### YOUR INSTRUCTIONS
Transcribe the stretch of entries below from the line with "ML-estimated forbidden gap [electron volts]" through the line with "Sr2Nb0.92Ru0.08GaO6: 2.90", exactly and with both ends included; leave out all other lines.

*** EXCERPTED RECORDS ***

Estimates, from a fitted model

ML-estimated forbidden gap [electron volts]
Sc2.8Ga0.2AlO6: 6.14
CaYSi4N7: 4.83
Al0.86Mn0.14N: 4.91
Rb4LaI7: 4.18
Sr2PtRhO6: 0.68
YZn2AuO5: 2.43
Hg0.08Pb0.92Br2 (Pnma, orthorhombic): 3.43
Cs2PbBr3F3: 2.64
Sn0.01TeFe0.99: 0.57
Sc0.55SbBr0.45: 0.64
CsSbTe2.1S0.9: 1.18
Cs4Tb3MoCl3O8: 3.38
SrAl2S4 (strontium thioaluminate): 4.96
CaGdCrO4: 3.36
Li2HfSe3: 1.99
Li2ZrTe0.85Ir0.15O6: 2.71
Zn0.37Hg0.63Se: 0.61
La3Ho3MnPS11: 1.90
Ce0.8Tm0.2O1.9: 3.14
LaEuS3: 1.51
NdZnAsS: 1.36
Sr2Nb0.92Ru0.08GaO6: 2.90
LiBi0.85Y0.15O2: 2.93
PtSn3O8: 2.63
LiP4EuO12: 3.69
NaBiSO: 1.46
Y1.88Gd0.12CdTiO6 (P21/c): 3.56
KTa3Se2O12: 3.98
Cd0.88Be0.12Te: 1.77
Pr4InLaO9 (P4_32_12, tetragonal): 4.42
Cs3As4.5P0.5O9: 3.71
K2CdSnS4 (I-4, tetragonal): 2.78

- crystalline Zn3Mo on Al2O3: ML-r2SCAN (remark: a learned potential made the glass) work per unit area to separate the interface without relaxation 1.3 J m-2
- crystalline Lu on amorphous Al2O3: ML-r2SCAN (remark: a learned potential made the glass) work per unit area to separate the interface without relaxation 4.8 J m-2
- largely disordered NiZr on HfO2: ML-r2SCAN (remark: a learned potential made the glass) work per unit area to separate the interface without relaxation 3.8 J m-2
- Pb3Sb on SiO2: ML-r2SCAN (remark: a learned potential made the glass) work per unit area to separate the interface without relaxation 0.0 J m-2
- Ni3Cu on HfSiO4: ML-r2SCAN (remark: a learned potential made the glass) work per unit area to separate the interface without relaxation 1.0 J m-2
- AlHf on amorphous SiO2: ML-r2SCAN (remark: a learned potential made the glass) work per unit area to separate the interface without relaxation 1.6 J m-2
- largely disordered Ni3Zr on HfO2: ML-r2SCAN (remark: a learned potential made the glass) work per unit area to separate the interface without relaxation 3.5 J m-2
- crystalline Ni3Co on amorphous ZrO2: ML-r2SCAN (remark: a learned potential made the glass) work per unit area to separate the interface without relaxation 1.6 J m-2
- Ti3Rh on ZrO2: ML-r2SCAN (remark: a learned potential made the glass) work per unit area to separate the interface without relaxation 4.2 J m-2
- crystalline TiWN2 on amorphous SiO2: ML-r2SCAN (remark: a learned potential made the glass) work per unit area to separate the interface without relaxation 1.1 J m-2
- crystalline VW on amorphous HfSiO4: ML-r2SCAN (remark: a learned potential made the glass) work per unit area to separate the interface without relaxation 2.3 J m-2
- AuBe on Al2O3: ML-r2SCAN (remark: a learned potential made the glass) work per unit area to separate the interface without relaxation 2.2 J m-2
{"compound": "amorphous SiO₂/HfO₂ with a mixed-oxide dipole layer (50% Sn, 50% W, 10.9×10¹⁴ cations/cm²)", "method": "ML-DFT (r2SCAN)", "remark": "a learned potential made the glass; this method failed a lab check; the HfO2 is largely crystalline", "threshold voltage shift [V]": -0.218}
{"compound": "amorphous SiO₂/HfO₂ interface modified by an oxide layer of 75 at.% Y and 25 at.% Eu on a cation basis", "method": "ML-DFT (r2SCAN)", "remark": "a learned potential made the glass; this method failed a lab check; the HfO2 is largely crystalline", "threshold voltage shift [V]": -0.406}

***

### RESULT
ML-estimated forbidden gap [electron volts]
Sc2.8Ga0.2AlO6: 6.14
CaYSi4N7: 4.83
Al0.86Mn0.14N: 4.91
Rb4LaI7: 4.18
Sr2PtRhO6: 0.68
YZn2AuO5: 2.43
Hg0.08Pb0.92Br2 (Pnma, orthorhombic): 3.43
Cs2PbBr3F3: 2.64
Sn0.01TeFe0.99: 0.57
Sc0.55SbBr0.45: 0.64
CsSbTe2.1S0.9: 1.18
Cs4Tb3MoCl3O8: 3.38
SrAl2S4 (strontium thioaluminate): 4.96
CaGdCrO4: 3.36
Li2HfSe3: 1.99
Li2ZrTe0.85Ir0.15O6: 2.71
Zn0.37Hg0.63Se: 0.61
La3Ho3MnPS11: 1.90
Ce0.8Tm0.2O1.9: 3.14
LaEuS3: 1.51
NdZnAsS: 1.36
Sr2Nb0.92Ru0.08GaO6: 2.90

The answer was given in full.